Required work
Search the listing for the word "carboxyl" and copy every line where it turns up.

Provided information
+ + + + +

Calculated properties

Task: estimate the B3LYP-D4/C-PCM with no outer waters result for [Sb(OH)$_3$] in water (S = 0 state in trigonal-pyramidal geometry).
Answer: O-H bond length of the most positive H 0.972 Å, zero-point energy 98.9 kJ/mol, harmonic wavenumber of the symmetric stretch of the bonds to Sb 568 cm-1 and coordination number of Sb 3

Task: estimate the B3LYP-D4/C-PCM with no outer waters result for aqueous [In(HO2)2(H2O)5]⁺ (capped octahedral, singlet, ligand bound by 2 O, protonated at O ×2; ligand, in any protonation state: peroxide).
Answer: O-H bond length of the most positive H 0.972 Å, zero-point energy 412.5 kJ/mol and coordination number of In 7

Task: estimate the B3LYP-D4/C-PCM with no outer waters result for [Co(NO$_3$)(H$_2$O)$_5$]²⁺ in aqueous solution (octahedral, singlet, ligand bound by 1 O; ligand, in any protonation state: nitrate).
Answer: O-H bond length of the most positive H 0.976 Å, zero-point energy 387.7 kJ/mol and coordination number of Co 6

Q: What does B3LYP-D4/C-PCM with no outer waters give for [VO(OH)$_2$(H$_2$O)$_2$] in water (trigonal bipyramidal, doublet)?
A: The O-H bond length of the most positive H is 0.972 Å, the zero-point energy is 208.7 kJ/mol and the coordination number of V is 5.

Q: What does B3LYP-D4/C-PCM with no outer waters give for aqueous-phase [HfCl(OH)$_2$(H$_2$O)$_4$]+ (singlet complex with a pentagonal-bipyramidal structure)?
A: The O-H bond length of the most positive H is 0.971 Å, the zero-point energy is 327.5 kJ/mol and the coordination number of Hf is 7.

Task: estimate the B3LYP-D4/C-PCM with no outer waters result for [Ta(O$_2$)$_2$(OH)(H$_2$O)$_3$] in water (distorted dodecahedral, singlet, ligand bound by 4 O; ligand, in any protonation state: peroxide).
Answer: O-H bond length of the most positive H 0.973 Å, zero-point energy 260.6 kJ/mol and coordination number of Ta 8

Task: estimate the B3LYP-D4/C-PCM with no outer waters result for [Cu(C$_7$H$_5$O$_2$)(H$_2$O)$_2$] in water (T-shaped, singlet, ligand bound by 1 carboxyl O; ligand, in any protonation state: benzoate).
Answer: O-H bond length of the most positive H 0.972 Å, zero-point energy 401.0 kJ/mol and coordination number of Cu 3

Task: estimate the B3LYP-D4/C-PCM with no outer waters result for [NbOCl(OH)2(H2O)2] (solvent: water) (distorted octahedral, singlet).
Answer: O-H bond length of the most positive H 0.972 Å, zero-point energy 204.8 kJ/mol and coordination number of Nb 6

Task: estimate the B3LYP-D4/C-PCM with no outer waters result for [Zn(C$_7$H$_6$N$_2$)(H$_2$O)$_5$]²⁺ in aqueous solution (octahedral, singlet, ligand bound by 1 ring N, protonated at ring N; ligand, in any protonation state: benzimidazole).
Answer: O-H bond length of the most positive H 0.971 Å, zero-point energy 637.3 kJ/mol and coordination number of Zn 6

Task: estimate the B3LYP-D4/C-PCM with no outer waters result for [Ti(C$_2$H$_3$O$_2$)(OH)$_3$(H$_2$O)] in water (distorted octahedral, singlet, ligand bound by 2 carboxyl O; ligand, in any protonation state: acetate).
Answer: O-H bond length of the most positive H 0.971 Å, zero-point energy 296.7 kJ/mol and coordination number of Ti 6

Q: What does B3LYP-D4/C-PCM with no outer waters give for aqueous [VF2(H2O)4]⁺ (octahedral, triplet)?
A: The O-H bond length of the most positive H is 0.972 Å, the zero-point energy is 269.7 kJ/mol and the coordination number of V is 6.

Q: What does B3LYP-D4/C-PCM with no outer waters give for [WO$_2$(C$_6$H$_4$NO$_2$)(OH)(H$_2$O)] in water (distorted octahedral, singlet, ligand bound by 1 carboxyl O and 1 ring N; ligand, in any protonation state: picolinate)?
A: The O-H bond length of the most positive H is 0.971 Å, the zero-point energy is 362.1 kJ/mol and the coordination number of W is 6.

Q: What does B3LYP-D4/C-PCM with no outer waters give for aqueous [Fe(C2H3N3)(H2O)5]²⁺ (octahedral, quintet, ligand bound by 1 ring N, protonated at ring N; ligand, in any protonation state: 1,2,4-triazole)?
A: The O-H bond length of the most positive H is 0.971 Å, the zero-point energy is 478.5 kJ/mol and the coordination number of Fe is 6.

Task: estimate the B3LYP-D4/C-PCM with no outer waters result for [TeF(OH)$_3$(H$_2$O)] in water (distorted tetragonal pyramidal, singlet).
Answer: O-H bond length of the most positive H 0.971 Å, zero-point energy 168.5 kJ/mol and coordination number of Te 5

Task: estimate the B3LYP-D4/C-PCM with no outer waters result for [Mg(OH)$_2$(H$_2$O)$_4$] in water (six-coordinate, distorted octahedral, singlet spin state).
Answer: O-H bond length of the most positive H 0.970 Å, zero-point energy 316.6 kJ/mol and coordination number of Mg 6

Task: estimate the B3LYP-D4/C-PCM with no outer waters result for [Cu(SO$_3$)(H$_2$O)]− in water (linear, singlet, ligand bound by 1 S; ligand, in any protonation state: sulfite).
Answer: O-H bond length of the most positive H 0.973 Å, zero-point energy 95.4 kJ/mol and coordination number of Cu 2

+ + + + +

Output
Task: estimate the B3LYP-D4/C-PCM with no outer waters result for [Cu(C$_7$H$_5$O$_2$)(H$_2$O)$_2$] in water (T-shaped, singlet, ligand bound by 1 carboxyl O; ligand, in any protonation state: benzoate).
Task: estimate the B3LYP-D4/C-PCM with no outer waters result for [Ti(C$_2$H$_3$O$_2$)(OH)$_3$(H$_2$O)] in water (distorted octahedral, singlet, ligand bound by 2 carboxyl O; ligand, in any protonation state: acetate).
Q: What does B3LYP-D4/C-PCM with no outer waters give for [WO$_2$(C$_6$H$_4$NO$_2$)(OH)(H$_2$O)] in water (distorted octahedral, singlet, ligand bound by 1 carboxyl O and 1 ring N; ligand, in any protonation state: picolinate)?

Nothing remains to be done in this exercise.